_Instructions to follow_: Begin at the line below that has "orthorhombic MgY2O4 (#64)" and stop after the line that has "monoclinic Rb2LuScS4 (#10)". Please restate only those lines, word for word.

_Source information_:

Content starts

Calculated properties

The (10-11) surface of Zr5Sb3P (P63/mcm) was studied in r²SCAN, where its work function equals 3.88 eV. Within r2SCAN+rVV10, a (101)-oriented surface of thorium germanide Th2Ge (I4/mcm) is found to have a work function of 3.06 eV. Within r²SCAN, Cu2InSe2S(01-11) (P-3m1) is found to have a work function of 5.15 eV. A (001)-oriented surface of Zr-Co-Ag compound Zr4CoAg (P4/mmm) was studied in r²SCAN, where its work function equals 4.01 eV. Within r²SCAN, a (111)-oriented surface of La-Cu-Ag compound La5CuAg4 (P4/mmm) is found to have a work function of 2.87 eV. A (311)-oriented surface of Ba-Ag-Au compound BaAg2Au3 (Cmcm) was studied in r²SCAN, where its work function equals 3.70 eV. Within r²SCAN, a (110)-oriented surface of Nb-Tc compound Nb3Tc (P4/mmm) is found to have a work function of 4.39 eV. Within r²SCAN, Sc2SbS(110) (Pnma) is found to have a work function of 3.00 eV. Within r²SCAN, a (11-3)-oriented surface of neodymium rhodium antimonide NdRh3Sb2 (C2/m) is found to have a work function of 4.25 eV. Within r²SCAN, the (101) surface of ThAu2Al2 (P4/nmm) is found to have a work function of 3.38 eV. A (010)-oriented surface of vanadium gallium carbide V5GaC2 (Immm) was studied in r²SCAN, where its work function equals 3.61 eV. Within r²SCAN, marcasite-type ruthenium diphosphide(101) is found to have a work function of 4.97 eV.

First-principles data

At the DFT (LDA) level, OsO2F4 (space group P61) shows a theoretical energy band gap of 2.04 eV. According to DFT-HSE06, WTi2Si2C5 (space group R3m) (remark: doubtful: it includes the strain energy of another functional's geometry) has a ΔHf of 0.01 eV/atom. According to DFT-PBEsol, Fe7Ti6 (space group R-3m, #166) has a magnetic moment per atom of 0.39 μ_B/atom. At the PET-MAD-S 1.6 (machine-learned potential) level, ZrIr2SiGe (space group I4mm) (-4.5% uniaxial strain along [001], other dimensions held) shows a strain energy Es of 40.16 meV per atom and a uniaxial stress σ (positive in tension) of -17.97 GPa. According to DFT-HSE06, Al4Co5Ta (space group P4/mmm, #123) (at 12 GPa) has a theoretical energy band gap of 0.00 eV. At the r2SCAN+D3(BJ)-ATM level, RuKO3 (space group P21/c, #14) (+1% (001) biaxial strain) shows a magnetic moment per atom of 0.20 μ_B/atom. At the DFT-r2SCAN level, Cr2HgO4 (space group I41/amd, #141) (-3% (100) biaxial strain) shows a theoretical energy band gap of 0.94 eV. According to DFT-HSE06, Ti2Ru2CoCuAl2 (space group P-4m2) (P-4m2 order with 67% unlike pairs) (remark: doubtful: it includes the strain energy of another functional's geometry) has an energy relative to the P-4m2 ordering with 100% unlike pairs of -23.74 meV per atom. At the DFT (LDA) level, CdMg3F8 (space group Cmmm, #65) (+1.5% (100) biaxial strain) shows a strain energy Es of 3.723 meV per atom and a ⟨σ∥⟩ (tension positive) of 3.286 GPa. At the r2SCAN+rVV10 level, MoLi2Te4 (space group I-42m, #121) (at 4 GPa) shows a theoretical energy band gap of 0.00 eV. At the DFT-r2SCAN level, CaSrSb (space group I4/mmm, #139) shows a mean atomic volume of 34.7 A^3/atom. At the PBEsol+DMFT level, VNiCo4S8 (space group R3m, #160) (+2% (0001) biaxial strain) shows a largest lasting magnetic moment of any d shell in the paramagnetic regime of 1.656 Bohr magnetons and a max. d-shell μ_inst of 1.970 Bohr magnetons. According to DFT-HSE06, Sc2SSe2 (space group C2/m, #12) has a theoretical smallest direct gap of 2.390 eV. At the MACE-MPA-0 (machine-learned potential) level, W3NP (space group I4/mcm) (remark: without LO-TO splitting) shows an ω_max(Γ) of 564 cm⁻¹. At the PET-OMat-S (machine-learned potential) level, Cu3CoFe4B4 (space group Amm2, #38) shows a bulk elastic modulus of 198 GPa. At the DFT-PBEsol level, Ni5CuAg2Ru4 (space group Cm, #8) (Cm ordering, 22% unlike pairs) shows a mean atomic volume of 12.7 A^3/atom.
WC run on TiFe4In (space group F-43m) (remark: doubtful) finished: magnetic moment = 1.0 μB/atom
vdW-DF2 run on In2FeS4 (space group I-4), -1.5% biaxial strain in the (110) plane, other dimensions held finished: magnetic moment = 0.6 μB/atom
r²SCAN run on Cu3Co4Ni5 (space group Pmm2) finished: magnetic moment = 0.9 μB/atom
optB86b-vdW run on InRh2Mn (space group P4/mmm), +2% biaxial strain in the (001) plane, other dimensions held finished: magnetic moment = 1.1 μB/atom
HSE06 run on MoV2O6 (space group P-31m) finished: magnetic moment = 0.4 μB/atom
PBEsol run on Mn3B4 (space group Immm), +2% biaxial strain in the (010) plane, other dimensions held finished: magnetic moment = 0.7 μB/atom
HSE06 run on pyrochlore Mo2Y2O7, at 15 GPa finished: magnetic moment = 0.4 μB/atom
HSE06 run on CoCd4 (space group Ibam) finished: magnetic moment = 0.3 μB/atom
r²SCAN+rVV10 run on CuMnLi14O9 (space group P3), +1% biaxial strain in the (0001) plane (remark: doubtful: the run may have ended in a false, metastable or unconverged electronic or spin state) finished: magnetic moment = 0.2 μB/atom
PBEsol run on Cu4Ni3Co (space group Cmm2) finished: magnetic moment = 0.3 μB/atom
PBEsol+SOC run on Co5Y2As2 (space group P4/mmm), on the lattice of Y2Co5P2 finished: magnetic moment = 0.1 μB/atom
WC run on InMnGe (space group P4/nmm) finished: magnetic moment = 0.8 μB/atom
r²SCAN run on MnLa2CaO6 (space group R-3) finished: magnetic moment = 0.3 μB/atom
PBEsol run on Sn2Pd2Nd (space group I4/mmm) finished: magnetic moment = 0.7 μB/atom
HSE06 run on Co2Ir (space group Fd-3m) finished: magnetic moment = 1.6 μB/atom
HSE06 run on La2Co17 (space group R-3m) finished: magnetic moment = 1.6 μB/atom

First-principles data

formula & case & functional & remark & adsorption energy (negative if bound) [eV] & adsorption energy (against half a free H2 molecule) [eV] \\
\hline
atomic H adsorbed on hydroxylated bixbyite Y2O3(111), with 3.1 bridging OH per nm² & coverage 0.52 per nm² & HSE06-D3//r2SCAN+rVV10 & not checked against measurements & -1.48 & 0.78 \\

Simulation summary

orthorhombic MgY2O4 (#64) / GGA-PBEsol / volume: 12 Å³ per atom
cubic Zn3Al (#221) / GGA-PBEsol / volume: 15 Å³ per atom
monoclinic Rb2LuScS4 (#10) / optB88-vdW / volume: 25 Å³ per atom
tetragonal RuRh4Co5 (#123) / GGA-PBEsol (remark: doubtful: it relaxed to a cell whose proportions differ from the given one's by over 8%) / volume: 12 Å³ per atom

- tetragonal MoRh₅Zn₄ in P4/mmm: r2SCAN unscreened intraband plasma energy 6.01 eV, minimum Drude plasma frequency over polarization directions 4.77 eV, lowest volume plasmon energy Ep 20.06 eV, −Re(ε)/Im(ε) at a wavelength of 633 nm 0.15, solar absorptance αs (opaque) 35 %, visible transmittance T_vis at a film thickness of 10 nm 22 %
- monoclinic Sc₃Hf₂TaN₆ in C2/m: r2SCAN unscreened intraband plasma energy 5.85 eV, minimum Drude plasma frequency over polarization directions 5.31 eV, lowest volume plasmon energy Ep 2.71 eV, width of the transparent region above the plasmon frequency 0.00 eV, −Re(ε)/Im(ε) at a wavelength of 633 nm 3.6, solar absorptance αs (opaque) 26 %
- tetragonal Ca₂Pt₄InSn₃ in P-4m2: r2SCAN unscreened intraband plasma energy 4.67 eV, minimum Drude plasma frequency over polarization directions 2.99 eV, lowest volume plasmon energy Ep 12.11 eV, −Re(ε)/Im(ε) at a wavelength of 633 nm 0.71, solar absorptance αs (opaque) 34 %, visible transmittance T_vis at a film thickness of 10 nm 37 %
- tetragonal Ag₃SiTe₄ in I-42m: r²SCAN+rVV10 unscreened intraband plasma energy 2.52 eV, minimum Drude plasma frequency over polarization directions 2.43 eV, lowest volume plasmon energy Ep 13.62 eV, solar absorptance αs (opaque) 70 %, visible transmittance T_vis at a film thickness of 10 nm 63 %, hyperbolic window width 0.00 eV
- hexagonal ZrTiGa in P6₃/mmc: r2SCAN unscreened intraband plasma energy 3.60 eV, minimum Drude plasma frequency over polarization directions 3.02 eV, lowest volume plasmon energy Ep 16.73 eV, solar absorptance αs (opaque) 45 %, visible transmittance T_vis at a film thickness of 10 nm 22 %, hyperbolic window width 0.00 eV
- tetragonal ScMn₂Al in P4mm: r2SCAN unscreened intraband plasma energy 3.05 eV, minimum Drude plasma frequency over polarization directions 0.62 eV, lowest volume plasmon energy Ep 14.74 eV, −Re(ε)/Im(ε) at a wavelength of 633 nm 0.08, solar absorptance αs (opaque) 42 %, visible transmittance T_vis at a film thickness of 10 nm 22 %
- YMgSn in I4/mmm: r2SCAN unscreened intraband plasma energy 3.08 eV, minimum Drude plasma frequency over polarization directions 2.10 eV, lowest volume plasmon energy Ep 13.48 eV, solar absorptance αs (opaque) 51 %, visible transmittance T_vis at a film thickness of 10 nm 28 %, hyperbolic window width 0.00 eV
- 211 MAX phase Ti₂AlC: r2SCAN unscreened intraband plasma energy 3.96 eV, minimum Drude plasma frequency over polarization directions 2.20 eV, lowest volume plasmon energy Ep 16.83 eV, solar absorptance αs (opaque) 49 %, visible transmittance T_vis at a film thickness of 10 nm 29 %, hyperbolic window width 0.00 eV
- LaPd2Si in Cmcm: r2SCAN unscreened intraband plasma energy 4.02 eV, minimum Drude plasma frequency over polarization directions 2.97 eV, lowest volume plasmon energy Ep 13.26 eV, −Re(ε)/Im(ε) at a wavelength of 633 nm 0.03, solar absorptance αs (opaque) 45 %, visible transmittance T_vis at a film thickness of 10 nm 35 %
- orthorhombic BaSr₂Pt in Cmcm: r²SCAN+rVV10 unscreened intraband plasma energy 2.01 eV, minimum Drude plasma frequency over polarization directions 1.93 eV, lowest volume plasmon energy Ep 7.72 eV, −Re(ε)/Im(ε) at a wavelength of 633 nm 0.51, solar absorptance αs (opaque) 45 %, visible transmittance T_vis at a film thickness of 10 nm 49 %
- tetragonal MnNi₂Ir in I-4m2: r2SCAN unscreened intraband plasma energy 3.50 eV, minimum Drude plasma frequency over polarization directions 2.71 eV, lowest volume plasmon energy Ep 23.11 eV, −Re(ε)/Im(ε) at a wavelength of 633 nm 0.00, solar absorptance αs (opaque) 32 %, visible transmittance T_vis at a film thickness of 10 nm 12 %
- tetragonal BaPt₂ZnSn in I-4m2: r2SCAN unscreened intraband plasma energy 5.12 eV, minimum Drude plasma frequency over polarization directions 4.00 eV, lowest volume plasmon energy Ep 11.77 eV, −Re(ε)/Im(ε) at a wavelength of 633 nm 0.49, solar absorptance αs (opaque) 38 %, visible transmittance T_vis at a film thickness of 10 nm 37 %
- tetragonal LaNiCuGa₂ in P4/nmm: r2SCAN unscreened intraband plasma energy 4.41 eV, minimum Drude plasma frequency over polarization directions 3.37 eV, lowest volume plasmon energy Ep 13.35 eV, −Re(ε)/Im(ε) at a wavelength of 633 nm 0.40, solar absorptance αs (opaque) 37 %, visible transmittance T_vis at a film thickness of 10 nm 32 %
- cubic Fe₂CoGe in F-43m: r2SCAN unscreened intraband plasma energy 5.95 eV, lowest volume plasmon energy Ep 21.69 eV, −Re(ε)/Im(ε) at a wavelength of 633 nm 0.19, solar absorptance αs (opaque) 41 %, visible transmittance T_vis at a film thickness of 10 nm 19 %, avg. Im ε_inter for λ from 800 to 2500 nm 11
- monoclinic Sr₃Ag₂Ge₄ in C2/m: r2SCAN unscreened intraband plasma energy 2.99 eV, minimum Drude plasma frequency over polarization directions 1.74 eV, lowest volume plasmon energy Ep 12.26 eV, solar absorptance αs (opaque) 56 %, visible transmittance T_vis at a film thickness of 10 nm 34 %, hyperbolic window width 0.00 eV
- Pd6Cu5Sb in Cmmm: r2SCAN unscreened intraband plasma energy 5.03 eV, minimum Drude plasma frequency over polarization directions 4.41 eV, −Re(ε)/Im(ε) at a wavelength of 633 nm 0.36, solar absorptance αs (opaque) 35 %, visible transmittance T_vis at a film thickness of 10 nm 26 %, hyperbolic window width 0.00 eV
- hexagonal V₄SnGeN₂ in P-6m2: r2SCAN unscreened intraband plasma energy 3.31 eV, minimum Drude plasma frequency over polarization directions 1.91 eV, lowest volume plasmon energy Ep 16.60 eV, −Re(ε)/Im(ε) at a wavelength of 633 nm 0.07, solar absorptance αs (opaque) 44 %, visible transmittance T_vis at a film thickness of 10 nm 27 %
- orthorhombic La₂Ir₂Al in Immm: r2SCAN unscreened intraband plasma energy 3.52 eV, minimum Drude plasma frequency over polarization directions 2.69 eV, lowest volume plasmon energy Ep 12.48 eV, solar absorptance αs (opaque) 45 %, visible transmittance T_vis at a film thickness of 10 nm 30 %, hyperbolic window width 0.00 eV
- tetragonal Y₂IrPdC in P4/mmm: r2SCAN unscreened intraband plasma energy 4.80 eV, minimum Drude plasma frequency over polarization directions 3.67 eV, lowest volume plasmon energy Ep 7.97 eV, −Re(ε)/Im(ε) at a wavelength of 633 nm 0.04, solar absorptance αs (opaque) 47 %, visible transmittance T_vis at a film thickness of 10 nm 37 %
- trigonal YZr₃C₂S₂ in P3m1: r2SCAN unscreened intraband plasma energy 3.22 eV, minimum Drude plasma frequency over polarization directions 1.47 eV, lowest volume plasmon energy Ep 19.16 eV, solar absorptance αs (opaque) 53 %, visible transmittance T_vis at a film thickness of 10 nm 43 %, hyperbolic window width 0.15 eV
- tetragonal V₅Ru₄Ir in P4/mmm: r2SCAN unscreened intraband plasma energy 4.47 eV, minimum Drude plasma frequency over polarization directions 2.84 eV, lowest volume plasmon energy Ep 10.91 eV, solar absorptance αs (opaque) 36 %, visible transmittance T_vis at a film thickness of 10 nm 11 %, hyperbolic window width 0.00 eV
- tetragonal YPt₄Au₈ in I4/mmm: r2SCAN unscreened intraband plasma energy 4.40 eV, minimum Drude plasma frequency over polarization directions 3.90 eV, −Re(ε)/Im(ε) at a wavelength of 633 nm 0.17, solar absorptance αs (opaque) 38 %, visible transmittance T_vis at a film thickness of 10 nm 25 %, hyperbolic window width 0.00 eV
- tetragonal Ti₃Fe₅ in P4/mmm: r2SCAN unscreened intraband plasma energy 4.35 eV, minimum Drude plasma frequency over polarization directions 4.13 eV, lowest volume plasmon energy Ep 9.63 eV, solar absorptance αs (opaque) 44 %, visible transmittance T_vis at a film thickness of 10 nm 25 %, hyperbolic window width 0.00 eV
- tetragonal Ti₂Ta₂Ir in I4/mmm: r2SCAN unscreened intraband plasma energy 5.32 eV, minimum Drude plasma frequency over polarization directions 2.64 eV, lowest volume plasmon energy Ep 13.66 eV, −Re(ε)/Im(ε) at a wavelength of 633 nm 0.34, solar absorptance αs (opaque) 36 %, visible transmittance T_vis at a film thickness of 10 nm 22 %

Content ends

_Answer for this exercise_:
orthorhombic MgY2O4 (#64) / GGA-PBEsol / volume: 12 Å³ per atom
cubic Zn3Al (#221) / GGA-PBEsol / volume: 15 Å³ per atom
monoclinic Rb2LuScS4 (#10) / optB88-vdW / volume: 25 Å³ per atom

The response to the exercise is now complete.